# Work request
Please copy each line of the data that includes the string "r²SCAN".

◇ ◇ ◇ ◇ ◇ ◇ ◇

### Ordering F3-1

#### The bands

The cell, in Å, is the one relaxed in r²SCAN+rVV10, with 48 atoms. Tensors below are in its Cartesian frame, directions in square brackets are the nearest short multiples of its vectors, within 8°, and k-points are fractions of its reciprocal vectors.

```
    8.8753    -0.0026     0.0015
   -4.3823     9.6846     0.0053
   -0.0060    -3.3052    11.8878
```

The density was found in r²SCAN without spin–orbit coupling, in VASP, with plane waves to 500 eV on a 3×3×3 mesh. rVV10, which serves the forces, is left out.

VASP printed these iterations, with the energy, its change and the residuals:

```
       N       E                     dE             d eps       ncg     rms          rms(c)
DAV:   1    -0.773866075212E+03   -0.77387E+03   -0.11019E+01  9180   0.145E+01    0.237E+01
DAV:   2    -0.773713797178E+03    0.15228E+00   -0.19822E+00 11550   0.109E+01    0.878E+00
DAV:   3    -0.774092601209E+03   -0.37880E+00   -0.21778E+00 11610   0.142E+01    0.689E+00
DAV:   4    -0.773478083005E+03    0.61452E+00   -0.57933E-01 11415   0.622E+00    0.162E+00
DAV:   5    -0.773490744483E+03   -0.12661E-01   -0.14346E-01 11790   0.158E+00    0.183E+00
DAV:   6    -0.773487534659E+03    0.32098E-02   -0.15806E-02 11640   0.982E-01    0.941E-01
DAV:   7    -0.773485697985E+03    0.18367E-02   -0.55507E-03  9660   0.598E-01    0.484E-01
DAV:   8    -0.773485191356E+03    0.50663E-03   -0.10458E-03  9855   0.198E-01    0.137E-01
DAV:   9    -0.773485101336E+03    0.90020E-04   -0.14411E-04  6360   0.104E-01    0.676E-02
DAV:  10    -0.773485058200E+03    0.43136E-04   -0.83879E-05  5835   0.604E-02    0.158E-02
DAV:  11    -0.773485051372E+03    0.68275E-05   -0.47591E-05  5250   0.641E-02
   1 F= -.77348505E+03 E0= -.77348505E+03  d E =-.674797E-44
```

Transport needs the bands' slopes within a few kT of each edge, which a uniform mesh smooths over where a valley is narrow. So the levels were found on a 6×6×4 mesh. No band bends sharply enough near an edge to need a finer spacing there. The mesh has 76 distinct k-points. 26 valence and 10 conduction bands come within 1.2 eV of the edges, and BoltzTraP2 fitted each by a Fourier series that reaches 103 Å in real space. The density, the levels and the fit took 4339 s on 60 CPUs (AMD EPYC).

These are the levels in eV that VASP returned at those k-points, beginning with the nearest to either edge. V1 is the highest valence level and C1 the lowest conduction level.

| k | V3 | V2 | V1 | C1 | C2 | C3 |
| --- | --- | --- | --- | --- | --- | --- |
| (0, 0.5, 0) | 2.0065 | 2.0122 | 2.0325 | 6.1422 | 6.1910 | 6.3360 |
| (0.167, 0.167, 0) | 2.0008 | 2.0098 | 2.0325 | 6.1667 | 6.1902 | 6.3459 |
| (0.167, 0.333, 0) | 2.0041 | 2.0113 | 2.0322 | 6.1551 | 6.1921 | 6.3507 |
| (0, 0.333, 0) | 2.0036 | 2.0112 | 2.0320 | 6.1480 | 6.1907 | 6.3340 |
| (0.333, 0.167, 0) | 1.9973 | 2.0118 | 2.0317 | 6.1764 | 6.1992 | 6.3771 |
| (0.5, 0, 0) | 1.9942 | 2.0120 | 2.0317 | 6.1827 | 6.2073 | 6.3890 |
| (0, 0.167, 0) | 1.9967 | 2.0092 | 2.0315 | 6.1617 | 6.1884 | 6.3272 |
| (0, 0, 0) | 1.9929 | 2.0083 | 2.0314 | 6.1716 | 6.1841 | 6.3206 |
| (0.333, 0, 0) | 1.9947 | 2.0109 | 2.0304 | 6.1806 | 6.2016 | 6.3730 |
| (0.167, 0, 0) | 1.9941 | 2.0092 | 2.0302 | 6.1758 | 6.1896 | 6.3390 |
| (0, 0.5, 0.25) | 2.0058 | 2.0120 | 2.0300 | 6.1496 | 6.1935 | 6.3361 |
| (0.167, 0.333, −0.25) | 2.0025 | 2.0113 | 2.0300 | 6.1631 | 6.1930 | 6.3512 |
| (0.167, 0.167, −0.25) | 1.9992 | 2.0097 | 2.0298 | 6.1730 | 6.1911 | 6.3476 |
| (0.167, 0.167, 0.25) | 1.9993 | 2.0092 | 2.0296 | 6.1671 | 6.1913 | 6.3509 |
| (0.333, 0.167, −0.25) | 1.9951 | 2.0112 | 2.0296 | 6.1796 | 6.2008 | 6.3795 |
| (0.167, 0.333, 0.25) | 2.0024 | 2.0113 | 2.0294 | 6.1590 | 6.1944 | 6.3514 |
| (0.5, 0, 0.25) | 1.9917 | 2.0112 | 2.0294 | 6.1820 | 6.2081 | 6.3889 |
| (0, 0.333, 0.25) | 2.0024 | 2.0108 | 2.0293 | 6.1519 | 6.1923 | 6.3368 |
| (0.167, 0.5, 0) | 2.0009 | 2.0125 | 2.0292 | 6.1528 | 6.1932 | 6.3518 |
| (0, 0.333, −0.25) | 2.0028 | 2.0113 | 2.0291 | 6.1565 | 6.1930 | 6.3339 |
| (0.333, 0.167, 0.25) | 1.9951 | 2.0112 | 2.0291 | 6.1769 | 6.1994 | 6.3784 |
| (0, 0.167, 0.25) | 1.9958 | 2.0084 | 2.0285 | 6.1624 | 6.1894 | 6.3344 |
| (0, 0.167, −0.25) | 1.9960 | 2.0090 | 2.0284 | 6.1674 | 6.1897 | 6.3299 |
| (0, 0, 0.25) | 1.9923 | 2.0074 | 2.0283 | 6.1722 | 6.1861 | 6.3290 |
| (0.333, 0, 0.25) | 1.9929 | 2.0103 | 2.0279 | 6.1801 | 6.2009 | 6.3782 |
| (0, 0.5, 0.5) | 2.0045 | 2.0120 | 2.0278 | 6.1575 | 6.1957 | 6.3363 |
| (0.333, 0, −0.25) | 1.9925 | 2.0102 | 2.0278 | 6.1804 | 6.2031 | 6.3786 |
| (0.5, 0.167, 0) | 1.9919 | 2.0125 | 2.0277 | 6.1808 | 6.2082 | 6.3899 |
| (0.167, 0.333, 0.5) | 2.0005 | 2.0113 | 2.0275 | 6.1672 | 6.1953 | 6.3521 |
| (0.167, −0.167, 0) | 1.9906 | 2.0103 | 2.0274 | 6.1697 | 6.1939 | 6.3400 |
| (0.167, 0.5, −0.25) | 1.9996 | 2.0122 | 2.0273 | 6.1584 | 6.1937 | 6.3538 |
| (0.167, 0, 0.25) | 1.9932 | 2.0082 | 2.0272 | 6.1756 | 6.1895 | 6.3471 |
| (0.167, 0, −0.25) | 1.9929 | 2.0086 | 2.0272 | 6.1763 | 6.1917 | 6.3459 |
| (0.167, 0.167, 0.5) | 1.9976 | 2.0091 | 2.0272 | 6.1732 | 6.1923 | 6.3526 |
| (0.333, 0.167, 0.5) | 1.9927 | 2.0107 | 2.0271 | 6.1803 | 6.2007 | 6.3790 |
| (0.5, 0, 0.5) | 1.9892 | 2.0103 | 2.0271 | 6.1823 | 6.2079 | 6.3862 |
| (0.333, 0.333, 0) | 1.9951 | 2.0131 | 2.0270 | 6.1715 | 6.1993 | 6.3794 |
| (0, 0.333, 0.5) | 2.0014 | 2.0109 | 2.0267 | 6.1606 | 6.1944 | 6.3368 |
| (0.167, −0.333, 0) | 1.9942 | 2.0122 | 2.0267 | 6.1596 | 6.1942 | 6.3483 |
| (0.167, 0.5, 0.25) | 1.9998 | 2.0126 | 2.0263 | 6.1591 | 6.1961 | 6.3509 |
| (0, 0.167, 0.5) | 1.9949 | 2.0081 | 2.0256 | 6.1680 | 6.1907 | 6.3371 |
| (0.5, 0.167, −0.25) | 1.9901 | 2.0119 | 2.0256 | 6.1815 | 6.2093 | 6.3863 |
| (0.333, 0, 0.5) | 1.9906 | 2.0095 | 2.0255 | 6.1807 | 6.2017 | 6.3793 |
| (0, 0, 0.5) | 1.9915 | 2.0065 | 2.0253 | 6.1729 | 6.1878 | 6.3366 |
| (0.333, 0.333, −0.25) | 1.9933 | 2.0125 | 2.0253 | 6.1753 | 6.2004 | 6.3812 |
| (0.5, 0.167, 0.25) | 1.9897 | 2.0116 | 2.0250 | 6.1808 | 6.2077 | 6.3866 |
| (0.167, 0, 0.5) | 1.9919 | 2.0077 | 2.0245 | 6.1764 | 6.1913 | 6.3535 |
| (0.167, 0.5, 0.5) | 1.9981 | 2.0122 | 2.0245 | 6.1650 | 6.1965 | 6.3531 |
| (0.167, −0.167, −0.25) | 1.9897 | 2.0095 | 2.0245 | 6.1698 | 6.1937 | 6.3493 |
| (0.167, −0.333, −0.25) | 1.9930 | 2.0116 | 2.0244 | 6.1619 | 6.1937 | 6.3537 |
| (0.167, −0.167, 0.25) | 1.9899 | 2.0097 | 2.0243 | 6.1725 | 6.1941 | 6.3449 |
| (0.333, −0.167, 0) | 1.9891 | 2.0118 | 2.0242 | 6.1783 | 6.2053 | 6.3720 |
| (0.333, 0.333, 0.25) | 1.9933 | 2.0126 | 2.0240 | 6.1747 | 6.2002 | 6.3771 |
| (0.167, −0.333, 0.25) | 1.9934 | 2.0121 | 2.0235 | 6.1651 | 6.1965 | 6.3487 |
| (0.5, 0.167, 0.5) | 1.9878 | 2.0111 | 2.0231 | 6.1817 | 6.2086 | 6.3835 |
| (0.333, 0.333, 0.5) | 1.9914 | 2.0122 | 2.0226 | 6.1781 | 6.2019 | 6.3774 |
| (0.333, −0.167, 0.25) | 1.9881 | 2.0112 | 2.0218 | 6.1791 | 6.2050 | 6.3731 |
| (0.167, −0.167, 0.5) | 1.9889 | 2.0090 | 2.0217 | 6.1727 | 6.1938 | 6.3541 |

◇ ◇ ◇ ◇ ◇ ◇ ◇

# Answer space
The cell, in Å, is the one relaxed in r²SCAN+rVV10, with 48 atoms. Tensors below are in its Cartesian frame, directions in square brackets are the nearest short multiples of its vectors, within 8°, and k-points are fractions of its reciprocal vectors.
The density was found in r²SCAN without spin–orbit coupling, in VASP, with plane waves to 500 eV on a 3×3×3 mesh. rVV10, which serves the forces, is left out.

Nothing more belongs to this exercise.